◆ **Exercise**
Line by line, transcribe the records exactly.

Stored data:

Crystal & Space group & System & Functional & Remark & ΔE_sub [eV] \\
\hline
monoclinic ordered PtPdGe₀.₅Si₀.₅ & Cm & substitutional antimony impurity at the silicon site (Sb_{Si}) (next to 4 Pd and 4 Pt), 1 of 6 replaced & DFT-LDA & doubtful: it includes the strain energy of another functional's geometry & 1.7 \\
B2 YZn & Pm-3m & Cu substituting for Zn, 1 in 16 & SCAN & doubtful: it includes the strain energy of another functional's geometry & 0.3 \\
rhombohedral Bi1 Ge1 Sb1 Te4 & R3m & substitutional gallium impurity at the germanium site (Ga_{Ge}), 1 of 4 replaced & PET-OMAD-S (machine-learned potential) & doubtful: it includes the strain energy of another functional's geometry & -0.2 \\
cubic Li3Bi & Fm-3m & Pb substituting for Li (next to 4 Bi and 4 Li), 1 in 24 & r²SCAN & - & 2.5 \\
orthorhombic Al1 O8 Sc1 Ta2 & Imm2 & substitutional tungsten impurity at the tantalum site (W_{Ta}) (site 2 of 2), 1 of 6 replaced & GGA-PBEsol & - & 3.2 \\
rhombohedral ordered Hg₀.₅Zn₀.₅S₀.₅Te₀.₅ & R3m & substitutional indium impurity at the mercury site (In_{Hg}), 1 of 7 replaced & r²SCAN & doubtful & -0.5 \\
tetragonal ordered HfVGe₀.₅Si₀.₅ & P4mm & substitutional zirconium impurity at the vanadium site (Zr_{V}), 1 of 8 replaced & GGA-PBEsol & - & 0.5 \\
ZrTiSe4 & - & Cl substituting for Se (next to 2 Ti and 1 Zr) in a sheet, 1 in 24 & r²SCAN & - & -1.0 \\
β-MoSi2 & P6222 & Sn substituting for Mo, 1 in 9 & PBE+rVV10L & doubtful: it includes the strain energy of another functional's geometry & 6.4 \\
triclinic ordered PtS₀.₄Se₁.₆ & P1 & substitutional vanadium impurity at the platinum site (site 1 of 5), 1 of 10 replaced & PET-OMat-S (machine-learned potential) & doubtful: it includes the strain energy of another functional's geometry & -0.3 \\
cubic C3 Sn5 & P-43m & substitutional gallium impurity at the tin site (Ga_{Sn}) (4-fold site), 1 of 20 replaced & optB86b-vdW & doubtful: it includes the strain energy of another functional's geometry & -0.6 \\
ordered Sb₂Se₁.₅Te₁.₅ & - & substitutional phosphorus impurity at the selenium site (P_{Se}) (site 3 of 3) in a sheet, 1 of 6 replaced & PET-OMat-S (machine-learned potential) & - & 1.1 \\
Zn6S5Se & P3m1 & Ga substituting for Zn (site 4 of 6), 1 in 18 & r²SCAN & doubtful: it includes the strain energy of another functional's geometry & 1.9 \\
SiC & I-4m2 & Al substituting for Si, under +0.5% of biaxial strain in the (001) plane, 1 in 16 & optB88-vdW & doubtful: it includes the strain energy of another functional's geometry & 1.4 \\
monoclinic TaS₃ & - & substitutional selenium impurity at the sulfur site (Se_{S}) (site 6 of 9), 1 of 36 replaced & MACE-MPA-0 (machine-learned potential) & doubtful: it includes the strain energy of another functional's geometry & 0.3 \\
LaYAl2O6 & R32 & Pb substituting for Al, 1 in 8 & PET-OMat-S (machine-learned potential) & - & 8.4 \\
Si & I-43m & Al substituting for Si (site 2 of 4), 1 in 46 & PET-OMat-S (machine-learned potential) & - & 0.7 \\
Ba5Si3 & P4/ncc & La substituting for Ba (13-fold site), 1 in 20 & revPBE & doubtful: it includes the strain energy of another functional's geometry & -0.1 \\
trigonal ordered MoSe₁.₅Te₀.₅ & P3m1 & substitutional bromine impurity at the selenium site (Br_{Se}) (site 1 of 3), 1-in-12 doping, with -3% equibiaxial strain parallel to (0001) & PBE+D3(BJ) & - & 1.0 \\
AgAl & P3m1 & Li substituting for Ag (site 1 of 4), 1 in 16 & GGA-PBEsol & doubtful & -0.5 \\
tetragonal Al2 Ni1 Pt1 & I4/mmm & substitutional palladium impurity at the platinum site (Pd_{Pt}), 1 of 8 replaced & GGA-PBEsol & - & 0.3 \\
orthorhombic Al12 Nb1 Ta2 W1 & Pmmm & substitutional cadmium impurity at the aluminum site (Cd_{Al}) (site 1 of 6), 1 of 24 replaced & GGA-PBEsol & - & 0.7 \\
cubic Li1 Pd2 Sn1 & Fm-3m & substitutional platinum impurity at the palladium site (Pt_{Pd}), 1 of 16 replaced & AM05 & doubtful: it includes the strain energy of another functional's geometry & 0.1 \\
orthorhombic ordered Zr₀.₂₅Ti₀.₇₅Si & Cmc2₁ & substitutional arsenic impurity at the silicon site (As_{Si}) (site 3 of 3), 1 of 16 replaced & PET-OMat-S (machine-learned potential) & - & 0.5 \\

◆ **Exercise output**
Crystal & Space group & System & Functional & Remark & ΔE_sub [eV] \\
\hline
monoclinic ordered PtPdGe₀.₅Si₀.₅ & Cm & substitutional antimony impurity at the silicon site (Sb_{Si}) (next to 4 Pd and 4 Pt), 1 of 6 replaced & DFT-LDA & doubtful: it includes the strain energy of another functional's geometry & 1.7 \\
B2 YZn & Pm-3m & Cu substituting for Zn, 1 in 16 & SCAN & doubtful: it includes the strain energy of another functional's geometry & 0.3 \\
rhombohedral Bi1 Ge1 Sb1 Te4 & R3m & substitutional gallium impurity at the germanium site (Ga_{Ge}), 1 of 4 replaced & PET-OMAD-S (machine-learned potential) & doubtful: it includes the strain energy of another functional's geometry & -0.2 \\
cubic Li3Bi & Fm-3m & Pb substituting for Li (next to 4 Bi and 4 Li), 1 in 24 & r²SCAN & - & 2.5 \\
orthorhombic Al1 O8 Sc1 Ta2 & Imm2 & substitutional tungsten impurity at the tantalum site (W_{Ta}) (site 2 of 2), 1 of 6 replaced & GGA-PBEsol & - & 3.2 \\
rhombohedral ordered Hg₀.₅Zn₀.₅S₀.₅Te₀.₅ & R3m & substitutional indium impurity at the mercury site (In_{Hg}), 1 of 7 replaced & r²SCAN & doubtful & -0.5 \\
tetragonal ordered HfVGe₀.₅Si₀.₅ & P4mm & substitutional zirconium impurity at the vanadium site (Zr_{V}), 1 of 8 replaced & GGA-PBEsol & - & 0.5 \\
ZrTiSe4 & - & Cl substituting for Se (next to 2 Ti and 1 Zr) in a sheet, 1 in 24 & r²SCAN & - & -1.0 \\
β-MoSi2 & P6222 & Sn substituting for Mo, 1 in 9 & PBE+rVV10L & doubtful: it includes the strain energy of another functional's geometry & 6.4 \\
triclinic ordered PtS₀.₄Se₁.₆ & P1 & substitutional vanadium impurity at the platinum site (site 1 of 5), 1 of 10 replaced & PET-OMat-S (machine-learned potential) & doubtful: it includes the strain energy of another functional's geometry & -0.3 \\
cubic C3 Sn5 & P-43m & substitutional gallium impurity at the tin site (Ga_{Sn}) (4-fold site), 1 of 20 replaced & optB86b-vdW & doubtful: it includes the strain energy of another functional's geometry & -0.6 \\
ordered Sb₂Se₁.₅Te₁.₅ & - & substitutional phosphorus impurity at the selenium site (P_{Se}) (site 3 of 3) in a sheet, 1 of 6 replaced & PET-OMat-S (machine-learned potential) & - & 1.1 \\
Zn6S5Se & P3m1 & Ga substituting for Zn (site 4 of 6), 1 in 18 & r²SCAN & doubtful: it includes the strain energy of another functional's geometry & 1.9 \\
SiC & I-4m2 & Al substituting for Si, under +0.5% of biaxial strain in the (001) plane, 1 in 16 & optB88-vdW & doubtful: it includes the strain energy of another functional's geometry & 1.4 \\
monoclinic TaS₃ & - & substitutional selenium impurity at the sulfur site (Se_{S}) (site 6 of 9), 1 of 36 replaced & MACE-MPA-0 (machine-learned potential) & doubtful: it includes the strain energy of another functional's geometry & 0.3 \\
LaYAl2O6 & R32 & Pb substituting for Al, 1 in 8 & PET-OMat-S (machine-learned potential) & - & 8.4 \\
Si & I-43m & Al substituting for Si (site 2 of 4), 1 in 46 & PET-OMat-S (machine-learned potential) & - & 0.7 \\
Ba5Si3 & P4/ncc & La substituting for Ba (13-fold site), 1 in 20 & revPBE & doubtful: it includes the strain energy of another functional's geometry & -0.1 \\
trigonal ordered MoSe₁.₅Te₀.₅ & P3m1 & substitutional bromine impurity at the selenium site (Br_{Se}) (site 1 of 3), 1-in-12 doping, with -3% equibiaxial strain parallel to (0001) & PBE+D3(BJ) & - & 1.0 \\
AgAl & P3m1 & Li substituting for Ag (site 1 of 4), 1 in 16 & GGA-PBEsol & doubtful & -0.5 \\
tetragonal Al2 Ni1 Pt1 & I4/mmm & substitutional palladium impurity at the platinum site (Pd_{Pt}), 1 of 8 replaced & GGA-PBEsol & - & 0.3 \\
orthorhombic Al12 Nb1 Ta2 W1 & Pmmm & substitutional cadmium impurity at the aluminum site (Cd_{Al}) (site 1 of 6), 1 of 24 replaced & GGA-PBEsol & - & 0.7 \\
cubic Li1 Pd2 Sn1 & Fm-3m & substitutional platinum impurity at the palladium site (Pt_{Pd}), 1 of 16 replaced & AM05 & doubtful: it includes the strain energy of another functional's geometry & 0.1 \\
orthorhombic ordered Zr₀.₂₅Ti₀.₇₅Si & Cmc2₁ & substitutional arsenic impurity at the silicon site (As_{Si}) (site 3 of 3), 1 of 16 replaced & PET-OMat-S (machine-learned potential) & - & 0.5 \\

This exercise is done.